WHAT THIS TASK INVOLVES -
For each entry below, output it exactly as it stands.

TASK DATA -
| −0.120 | 6.87×10¹⁷ | 2.9315 | −0.5611 | 0.0031 | 2.8290 | 0.0006 | 0.0000 |
| −0.100 | 1.48×10¹⁸ | 6.3231 | −1.2108 | 0.0067 | 6.1018 | 0.0012 | 0.0001 |
| −0.080 | 3.18×10¹⁸ | 13.5624 | −2.6000 | 0.0143 | 13.0866 | 0.0027 | 0.0002 |
| −0.060 | 6.75×10¹⁸ | 28.7516 | −5.5244 | 0.0303 | 27.7384 | 0.0057 | 0.0003 |
| −0.040 | 1.40×10¹⁹ | 59.5483 | −11.4925 | 0.0628 | 57.4284 | 0.0116 | 0.0007 |
| −0.020 | 2.79×10¹⁹ | 118.1640 | −22.9832 | 0.1245 | 113.8610 | 0.0229 | 0.0013 |
| 0.000 | 5.18×10¹⁹ | 218.8910 | −43.0761 | 0.2305 | 210.5330 | 0.0416 | 0.0025 |
| +0.020 | 8.83×10¹⁹ | 369.9980 | −73.8778 | 0.3892 | 354.5800 | 0.0686 | 0.0044 |

Between those rows, the 1.0×10¹⁷ electrons per cm³ of a net doping of 10¹⁷ have this σ/τ, in the same unit:

```
    0.4265    -0.0816     0.0004
   -0.0816     0.4115     0.0001
    0.0004     0.0001     0.0000
```

Dividing by ne²/mₑ = 0.2818, also in that unit, gives 1/m in 1/mₑ:

```
    1.513    -0.290     0.002
   -0.290     1.460     0.000
    0.002     0.000     0.000
```

Its principal masses are 0.56 along [2 −1 0], 0.84 along [1 1 0] and over 30 along [0 −1 2]. The conductivity mass of grains side by side is their harmonic mean, 1.01 mₑ. The Fermi level lies 0.170 eV from the edge, inside the gap, where one parabolic band of free electrons would hold 3.50×10¹⁶ per cm³. The density-of-states mass is therefore (1.00×10¹⁷/3.50×10¹⁶)^(2/3) = 2.01 mₑ.

With four different tenths of the k-points left out of the fit, though never the two at the edges, the conductivity mass is 1.019, 1.009, 1.032 and 1.007. Its largest change, 0.023 mₑ, is taken as the error from the sampling. BoltzTraP2's four fits and sums, for both carriers, took 32 s on 4 CPUs (Intel Xeon).

H5 0.00009 0.00013 0.00071
H6 -0.00002 -0.00010 -0.00023
H7 -0.00266 0.00044 0.00053
H8 0.00028 -0.00041 -0.00024
H9 -0.00495 0.02154 -0.00965
H10 0.00014 -0.00017 -0.00099
H11 0.00029 -0.00062 0.00026
H12 0.00028 -0.00011 0.00021
H13 0.00580 -0.00263 0.00258
H14 -0.00034 -0.00103 0.00030
H15 -0.00095 -0.00087 -0.00057
H16 -0.00021 0.00065 0.00032
H17 -0.00037 0.00013 0.00020
H18 0.00070 -0.00025 0.00006
H19 -0.00033 -0.00027 0.00022
H20 -0.00028 0.00001 0.00012
H21 0.00020 -0.00030 -0.00051
H22 -0.00003 0.00006 -0.00023
H23 0.00005 0.00018 -0.00038
H24 -0.00098 0.00059 0.00031
H25 0.00025 0.00068 0.00039
H26 0.00008 0.00020 -0.00013
H27 -0.00093 0.00031 0.00007
H28 0.00007 -0.00007 0.00017
H29 -0.00001 -0.00053 0.00061
H30 0.00168 0.00004 0.00056
H31 -0.00033 -0.00017 0.00057
H32 0.00036 -0.00029 -0.00012
H33 -0.00094 0.00000 -0.00026
H34 0.00042 0.00065 -0.00056
H35 -0.00069 -0.00012 0.00027
H36 0.00075 -0.00042 0.00040
Zn1 0.00630 -0.00681 0.00029
Zn2 -0.00182 0.00025 0.00020
Zn3 0.00055 0.00124 -0.00024
Zn4 -0.00069 0.00025 0.00001
Zn5 -0.00004 -0.00034 0.00111
Zn6 -0.00007 -0.00044 0.00044
Zn7 0.00093 -0.00079 0.00054
Zn8 -0.00008 0.00033 -0.00033
Zn9 0.00041 0.00011 -0.00040
Zn10 -0.00113 -0.00057 -0.00064
Zn11 -0.00084 0.00061 0.00128
Zn12 0.00011 -0.00062 -0.00101
Rb1 0.00101 -0.00027 -0.00026
Rb2 0.00089 -0.00509 0.00368
Rb3 -0.00071 0.00034 -0.00034
Rb4 -0.00077 0.00032 0.00067
Cs1 0.00020 -0.00021 0.00096
Cs2 0.00011 0.00038 -0.00026
Cs3 -0.00271 -0.00363 0.00206
Cs4 -0.00018 -0.00044 0.00047
Au1 0.00137 0.00099 -0.00203
Au2 -0.00069 -0.00074 0.00027
Au3 0.00416 -0.00110 -0.00058
Au4 -0.00374 -0.00136 -0.00066

H9 moved by -0.00199 -0.00056 0.01486
H1 -0.00019 -0.00006 0.00001
H2 -0.00045 -0.00064 0.00026
H3 0.00025 -0.00024 -0.00008
H4 0.00047 0.00091 -0.00031
H5 -0.00002 0.00004 0.00040
The ends also give a vacancy's energy on each kind of site. Where the lowest and highest differ, the vacancy can relax in more than one way.

| Atoms | Lowest end (eV) | Highest end (eV) |
| --- | --- | --- |
| 2 | 0.011 | 0.013 |
| 1 | 0.022 | 0.023 |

WRITTEN ANSWER -
| −0.120 | 6.87×10¹⁷ | 2.9315 | −0.5611 | 0.0031 | 2.8290 | 0.0006 | 0.0000 |
| −0.100 | 1.48×10¹⁸ | 6.3231 | −1.2108 | 0.0067 | 6.1018 | 0.0012 | 0.0001 |
| −0.080 | 3.18×10¹⁸ | 13.5624 | −2.6000 | 0.0143 | 13.0866 | 0.0027 | 0.0002 |
| −0.060 | 6.75×10¹⁸ | 28.7516 | −5.5244 | 0.0303 | 27.7384 | 0.0057 | 0.0003 |
| −0.040 | 1.40×10¹⁹ | 59.5483 | −11.4925 | 0.0628 | 57.4284 | 0.0116 | 0.0007 |
| −0.020 | 2.79×10¹⁹ | 118.1640 | −22.9832 | 0.1245 | 113.8610 | 0.0229 | 0.0013 |
| 0.000 | 5.18×10¹⁹ | 218.8910 | −43.0761 | 0.2305 | 210.5330 | 0.0416 | 0.0025 |
| +0.020 | 8.83×10¹⁹ | 369.9980 | −73.8778 | 0.3892 | 354.5800 | 0.0686 | 0.0044 |

Between those rows, the 1.0×10¹⁷ electrons per cm³ of a net doping of 10¹⁷ have this σ/τ, in the same unit:

```
    0.4265    -0.0816     0.0004
   -0.0816     0.4115     0.0001
    0.0004     0.0001     0.0000
```

Dividing by ne²/mₑ = 0.2818, also in that unit, gives 1/m in 1/mₑ:

```
    1.513    -0.290     0.002
   -0.290     1.460     0.000
    0.002     0.000     0.000
```

Its principal masses are 0.56 along [2 −1 0], 0.84 along [1 1 0] and over 30 along [0 −1 2]. The conductivity mass of grains side by side is their harmonic mean, 1.01 mₑ. The Fermi level lies 0.170 eV from the edge, inside the gap, where one parabolic band of free electrons would hold 3.50×10¹⁶ per cm³. The density-of-states mass is therefore (1.00×10¹⁷/3.50×10¹⁶)^(2/3) = 2.01 mₑ.

With four different tenths of the k-points left out of the fit, though never the two at the edges, the conductivity mass is 1.019, 1.009, 1.032 and 1.007. Its largest change, 0.023 mₑ, is taken as the error from the sampling. BoltzTraP2's four fits and sums, for both carriers, took 32 s on 4 CPUs (Intel Xeon).

H5 0.00009 0.00013 0.00071
H6 -0.00002 -0.00010 -0.00023
H7 -0.00266 0.00044 0.00053
H8 0.00028 -0.00041 -0.00024
H9 -0.00495 0.02154 -0.00965
H10 0.00014 -0.00017 -0.00099
H11 0.00029 -0.00062 0.00026
H12 0.00028 -0.00011 0.00021
H13 0.00580 -0.00263 0.00258
H14 -0.00034 -0.00103 0.00030
H15 -0.00095 -0.00087 -0.00057
H16 -0.00021 0.00065 0.00032
H17 -0.00037 0.00013 0.00020
H18 0.00070 -0.00025 0.00006
H19 -0.00033 -0.00027 0.00022
H20 -0.00028 0.00001 0.00012
H21 0.00020 -0.00030 -0.00051
H22 -0.00003 0.00006 -0.00023
H23 0.00005 0.00018 -0.00038
H24 -0.00098 0.00059 0.00031
H25 0.00025 0.00068 0.00039
H26 0.00008 0.00020 -0.00013
H27 -0.00093 0.00031 0.00007
H28 0.00007 -0.00007 0.00017
H29 -0.00001 -0.00053 0.00061
H30 0.00168 0.00004 0.00056
H31 -0.00033 -0.00017 0.00057
H32 0.00036 -0.00029 -0.00012
H33 -0.00094 0.00000 -0.00026
H34 0.00042 0.00065 -0.00056
H35 -0.00069 -0.00012 0.00027
H36 0.00075 -0.00042 0.00040
Zn1 0.00630 -0.00681 0.00029
Zn2 -0.00182 0.00025 0.00020
Zn3 0.00055 0.00124 -0.00024
Zn4 -0.00069 0.00025 0.00001
Zn5 -0.00004 -0.00034 0.00111
Zn6 -0.00007 -0.00044 0.00044
Zn7 0.00093 -0.00079 0.00054
Zn8 -0.00008 0.00033 -0.00033
Zn9 0.00041 0.00011 -0.00040
Zn10 -0.00113 -0.00057 -0.00064
Zn11 -0.00084 0.00061 0.00128
Zn12 0.00011 -0.00062 -0.00101
Rb1 0.00101 -0.00027 -0.00026
Rb2 0.00089 -0.00509 0.00368
Rb3 -0.00071 0.00034 -0.00034
Rb4 -0.00077 0.00032 0.00067
Cs1 0.00020 -0.00021 0.00096
Cs2 0.00011 0.00038 -0.00026
Cs3 -0.00271 -0.00363 0.00206
Cs4 -0.00018 -0.00044 0.00047
Au1 0.00137 0.00099 -0.00203
Au2 -0.00069 -0.00074 0.00027
Au3 0.00416 -0.00110 -0.00058
Au4 -0.00374 -0.00136 -0.00066

H9 moved by -0.00199 -0.00056 0.01486
H1 -0.00019 -0.00006 0.00001
H2 -0.00045 -0.00064 0.00026
H3 0.00025 -0.00024 -0.00008
H4 0.00047 0.00091 -0.00031
H5 -0.00002 0.00004 0.00040
The ends also give a vacancy's energy on each kind of site. Where the lowest and highest differ, the vacancy can relax in more than one way.

| Atoms | Lowest end (eV) | Highest end (eV) |
| --- | --- | --- |
| 2 | 0.011 | 0.013 |
| 1 | 0.022 | 0.023 |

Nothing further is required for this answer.